Return every line from the records below with the string "learned".
****************************************
Q: What does MS2 give for the point defect H$_\text{i}^{0}$ in hafnium zirconate (I4$_1$/a, tetragonal) (supercell size: 24 atoms, reference: pure elements) (remark: doubtful: it includes the strain energy of another functional's geometry)?
A: The formation energy E$_f$ is 3.20 eV.

Task: estimate the DFT-HSE06 result for the point defect V$_\text{Sb}^{0}$ (site 2 of 4) in InGa$_4$AlSb$_6$ (Cm, monoclinic) (supercell size: 36 atoms).
Answer: calculated E$_{gap}$ (HOMO-LUMO) 0.000 eV

Q: What does DFT-r2SCAN give for a (1 1 0)-oriented TaCo$_2$In surface (Fm$\bar{3}$m, cubic) (d$_{slab}$ = 4.3 Å)?
A: The D(E) averaged from about 0.2 eV below to about 0.2 eV above E$_F$ is 0.769 states/eV per atom, the spin polarization around the Fermi energy is -19.40 % and the maximum site-projected spin moment is 1.250 Bohr magnetons.

Task: estimate the SevenNet-l3i5 (machine-learned potential) result for Cu$_2$Al$_2$SSe$_3$ (C2, monoclinic).
Answer: bulk modulus 68 GPa

Q: What does WC give for a (0001)-oriented rhombohedral indium sesquioxide surface (d$_{slab}$ = 9.7 Å)?
A: The surface energy per unit area is 1.23 J/m².

Q: What does DFT-HSE06 give for a (11$\bar{2}$0)-oriented RbSbTe$_2$ surface (R3m, rhombohedral) (d$_{slab}$ = 6.7 Å) (remark: doubtful: it includes the strain energy of another functional's geometry)?
A: The surface energy per unit area is 0.26 J/m².

Task: estimate the DFT-HSE06 result for the point defect Li$_\text{Pd}$ in MgRh$_2$PdB (P2/m, monoclinic) (on 1 of 6 sublattice sites) (remark: doubtful: it includes the strain energy of another functional's geometry).
Answer: energy of substitution 0.05 eV

Q: What does DFT-PBEsol give for a (100) film of CrRh3 (about 8 Å thick, with Pt for the outermost Cr)?
A: The D(E) averaged from about 0.2 eV below to about 0.2 eV above E$_F$ is 1.340 states/eV per atom.

Task: estimate the HSEsol result for BaLa$_4$FeCu$_4$O$_{13}$ (P4/m, tetragonal).
Answer: maximum site-projected spin moment 4.029 Bohr magnetons

Q: What does DFT-r2SCAN give for the point defect V$_\text{Ru}^{0}$ (next to 1 Ni, 5 Ru and 7 Ta) in Ta$_5$Ru$_6$Ni (Immm, orthorhombic) (supercell size: 24 atoms)?
A: The D(E) averaged from about 0.4 eV below to about 0.4 eV above E$_F$ is 0.552 states/eV per atom.

Q: What does DFT-PBEsol give for the point defect V$_\text{Pd}^{0}$ in MoPd$_2$ (I4/mmm, tetragonal) (supercell size: 27 atoms)?
A: The D(E) averaged from about 0.4 eV below to about 0.4 eV above E$_F$ is 0.754 states/eV per atom.

Q: What does optB88-vdW give for BaPbCl4 (P4/mmm)?
A: The elastic modulus C$_{13}$ is 25.98 GPa, the elastic modulus C$_{33}$ is 65.20 GPa, the elastic modulus C$_{44}$ is 6.32 GPa, the Poisson's ratio (Voigt–Reuss–Hill average) is 0.373, the speed of sound (longitudinal, polycrystalline) is 3.502 km s⁻¹ and the transverse acoustic velocity v$_T$ in polycrystalline form is 1.573 km s⁻¹.

Q: What does HISS give for the point defect V$_\text{Mn}^{0}$ in MnPt$_5$P (P4/mmm, tetragonal) (supercell size: 28 atoms)?
A: The net μ$_{spin}$ per cell is 16.32 Bohr magnetons and the maximum site-projected spin moment is 4.529 Bohr magnetons.

Q: What does DFT-PBEsol give for In$_4$GaP$_5$ (I$\bar{4}$m2, tetragonal)?
A: The electron effective mass m* is 0.06 m₀.

Task: estimate the r²SCAN+SOC result for the point defect Zn$_\text{Cu}^{0}$ (14-fold site) in TaCu$_3$Zn$_2$ (P4/mmm, tetragonal) (supercell size: 24 atoms).
Answer: D(E) averaged from about 0.4 eV below to about 0.4 eV above E$_F$ 0.368 states/eV per atom

Q: What does MACE-MPA-0+D3(BJ) (machine-learned potential) give for Ca$_2$MgHg$_3$O$_6$ (C2/m, monoclinic)?
A: The G$_{Hill}$ is 19.99 GPa, the Young's modulus (Voigt–Reuss–Hill average) is 55.29 GPa, the maximum phonon frequency at Γ (simulation cell) is 658.0 cm^-1, the excess enthalpy over a mechanical mixture of R$\bar{3}$m MgHgO$_2$ and R$\bar{3}$m CaHgO$_2$ is 8.895 meV per atom, the Poisson's ratio (Voigt–Reuss–Hill average) is 0.383 and the speed of sound (longitudinal, polycrystalline) is 3.893 km s⁻¹.

Q: What does DFT (LDA) give for Ag8CuIn5 (P3m1)?
A: The ΔH$_f$ is 0.08 eV per atom.

Task: estimate the DFT-HSE06 result for a (001) film of SrCuSn2 (about 9 Å thick, with Ge for the outermost Sn).
Answer: calculated bandgap energy 0.00 eV

Q: What does DFT-r2SCAN give for BaRh$_2$Si$_2$ (P2$_1$/c, monoclinic)?
A: The minimum interatomic distance is 2.317 Å.

Q: What does DFT-r2SCAN give for the point defect Al$_\text{Sn}$ in NbMoSn$_4$ (I4/mcm, tetragonal) (12.5% Al substitution)?
A: The D(E) averaged from about 0.4 eV below to about 0.4 eV above E$_F$ is 0.572 states/eV per atom.

Task: estimate the DFT-PBEsol result for a (0 1 0)-oriented La$_2$NiSn$_4$ surface (Amm2, orthorhombic) (d$_{slab}$ = 11.3 Å).
Answer: work function 3.74 eV

Task: estimate the DFT-PBEsol result for a (11$\bar{2}$0)-oriented MgHg$_3$ZnTe$_5$ surface (R3m, rhombohedral) (d$_{slab}$ = 9.1 Å).
Answer: surface energy per unit area 0.21 J/m²

Q: What does DFT-HSE06 give for a (11$\bar{2}$0)-oriented Al$_4$PAs$_3$ surface (P3m1, trigonal) (d$_{slab}$ = 4.0 Å)?
A: The calculated bandgap energy is 2.79 eV.

Q: What does DFT-PBEsol give for the (100) surface of MgRu2Ge2 (I4/mmm) (4.2 Å film) (remark: doubtful)?
A: The D(E) averaged from about 0.2 eV below to about 0.2 eV above E$_F$ is 1.132 states/eV per atom.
****************************************
Output of the exercise –
Task: estimate the SevenNet-l3i5 (machine-learned potential) result for Cu$_2$Al$_2$SSe$_3$ (C2, monoclinic).
Q: What does MACE-MPA-0+D3(BJ) (machine-learned potential) give for Ca$_2$MgHg$_3$O$_6$ (C2/m, monoclinic)?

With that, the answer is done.